TASK GOAL: When the line containing "Entry for Mn_Al" appears in the entries below, begin printing there and stop after the line containing "Approximate HSE06 hybrid DFT predicts"; print each of those lines exactly and no other line.

*** Opening EXTRACTED DATA ***

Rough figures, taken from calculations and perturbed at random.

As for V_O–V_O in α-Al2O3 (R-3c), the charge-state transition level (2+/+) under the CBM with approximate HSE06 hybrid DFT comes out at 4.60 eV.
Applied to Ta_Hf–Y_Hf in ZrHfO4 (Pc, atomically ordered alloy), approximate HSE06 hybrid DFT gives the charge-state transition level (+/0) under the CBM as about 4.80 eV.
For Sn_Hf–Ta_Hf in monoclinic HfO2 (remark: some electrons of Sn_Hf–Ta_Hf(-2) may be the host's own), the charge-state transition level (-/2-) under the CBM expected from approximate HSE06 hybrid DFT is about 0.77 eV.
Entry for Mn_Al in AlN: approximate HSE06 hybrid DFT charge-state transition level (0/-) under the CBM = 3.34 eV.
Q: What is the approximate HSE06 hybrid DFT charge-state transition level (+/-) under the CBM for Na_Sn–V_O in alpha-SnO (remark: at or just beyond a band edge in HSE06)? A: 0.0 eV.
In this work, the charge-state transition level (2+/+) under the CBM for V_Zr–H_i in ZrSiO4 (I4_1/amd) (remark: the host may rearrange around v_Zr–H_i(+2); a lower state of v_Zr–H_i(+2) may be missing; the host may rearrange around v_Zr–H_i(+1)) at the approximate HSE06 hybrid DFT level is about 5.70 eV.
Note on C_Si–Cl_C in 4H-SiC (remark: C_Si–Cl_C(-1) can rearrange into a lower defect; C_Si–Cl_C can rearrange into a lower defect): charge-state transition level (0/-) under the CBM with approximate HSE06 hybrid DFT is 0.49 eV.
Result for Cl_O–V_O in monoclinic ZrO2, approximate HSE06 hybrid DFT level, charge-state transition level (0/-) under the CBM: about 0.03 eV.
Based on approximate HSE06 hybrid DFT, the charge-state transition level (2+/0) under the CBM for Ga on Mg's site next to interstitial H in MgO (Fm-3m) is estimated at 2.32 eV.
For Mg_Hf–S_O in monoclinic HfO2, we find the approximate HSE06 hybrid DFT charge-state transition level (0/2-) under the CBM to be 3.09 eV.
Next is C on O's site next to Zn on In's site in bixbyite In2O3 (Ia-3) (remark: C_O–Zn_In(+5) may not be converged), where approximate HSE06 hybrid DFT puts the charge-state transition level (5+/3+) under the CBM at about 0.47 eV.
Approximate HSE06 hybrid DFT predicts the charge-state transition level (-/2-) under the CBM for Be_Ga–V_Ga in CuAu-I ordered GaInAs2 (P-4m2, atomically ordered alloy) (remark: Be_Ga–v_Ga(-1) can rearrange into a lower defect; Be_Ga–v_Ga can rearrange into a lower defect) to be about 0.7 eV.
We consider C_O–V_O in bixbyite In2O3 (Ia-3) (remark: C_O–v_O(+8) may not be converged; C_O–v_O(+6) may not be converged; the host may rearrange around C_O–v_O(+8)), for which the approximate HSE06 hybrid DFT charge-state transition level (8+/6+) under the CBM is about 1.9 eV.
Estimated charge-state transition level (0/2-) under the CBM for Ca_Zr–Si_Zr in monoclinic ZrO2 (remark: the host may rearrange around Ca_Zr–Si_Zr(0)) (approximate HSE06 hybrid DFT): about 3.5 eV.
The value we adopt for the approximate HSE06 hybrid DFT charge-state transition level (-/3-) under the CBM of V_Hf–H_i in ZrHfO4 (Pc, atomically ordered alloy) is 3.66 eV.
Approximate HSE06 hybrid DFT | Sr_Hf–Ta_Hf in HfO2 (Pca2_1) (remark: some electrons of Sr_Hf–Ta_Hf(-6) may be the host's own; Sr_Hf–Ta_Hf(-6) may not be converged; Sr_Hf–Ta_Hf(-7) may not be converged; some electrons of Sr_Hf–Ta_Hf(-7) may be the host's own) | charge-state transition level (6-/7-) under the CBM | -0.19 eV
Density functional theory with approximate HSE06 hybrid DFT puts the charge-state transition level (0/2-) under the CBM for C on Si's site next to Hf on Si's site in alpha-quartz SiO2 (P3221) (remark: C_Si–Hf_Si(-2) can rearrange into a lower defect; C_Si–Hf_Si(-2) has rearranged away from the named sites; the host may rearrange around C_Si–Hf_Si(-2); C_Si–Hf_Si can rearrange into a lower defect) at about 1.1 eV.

*** Closing EXTRACTED DATA ***

ANSWER SECTION:
Entry for Mn_Al in AlN: approximate HSE06 hybrid DFT charge-state transition level (0/-) under the CBM = 3.34 eV.
Q: What is the approximate HSE06 hybrid DFT charge-state transition level (+/-) under the CBM for Na_Sn–V_O in alpha-SnO (remark: at or just beyond a band edge in HSE06)? A: 0.0 eV.
In this work, the charge-state transition level (2+/+) under the CBM for V_Zr–H_i in ZrSiO4 (I4_1/amd) (remark: the host may rearrange around v_Zr–H_i(+2); a lower state of v_Zr–H_i(+2) may be missing; the host may rearrange around v_Zr–H_i(+1)) at the approximate HSE06 hybrid DFT level is about 5.70 eV.
Note on C_Si–Cl_C in 4H-SiC (remark: C_Si–Cl_C(-1) can rearrange into a lower defect; C_Si–Cl_C can rearrange into a lower defect): charge-state transition level (0/-) under the CBM with approximate HSE06 hybrid DFT is 0.49 eV.
Result for Cl_O–V_O in monoclinic ZrO2, approximate HSE06 hybrid DFT level, charge-state transition level (0/-) under the CBM: about 0.03 eV.
Based on approximate HSE06 hybrid DFT, the charge-state transition level (2+/0) under the CBM for Ga on Mg's site next to interstitial H in MgO (Fm-3m) is estimated at 2.32 eV.
For Mg_Hf–S_O in monoclinic HfO2, we find the approximate HSE06 hybrid DFT charge-state transition level (0/2-) under the CBM to be 3.09 eV.
Next is C on O's site next to Zn on In's site in bixbyite In2O3 (Ia-3) (remark: C_O–Zn_In(+5) may not be converged), where approximate HSE06 hybrid DFT puts the charge-state transition level (5+/3+) under the CBM at about 0.47 eV.
Approximate HSE06 hybrid DFT predicts the charge-state transition level (-/2-) under the CBM for Be_Ga–V_Ga in CuAu-I ordered GaInAs2 (P-4m2, atomically ordered alloy) (remark: Be_Ga–v_Ga(-1) can rearrange into a lower defect; Be_Ga–v_Ga can rearrange into a lower defect) to be about 0.7 eV.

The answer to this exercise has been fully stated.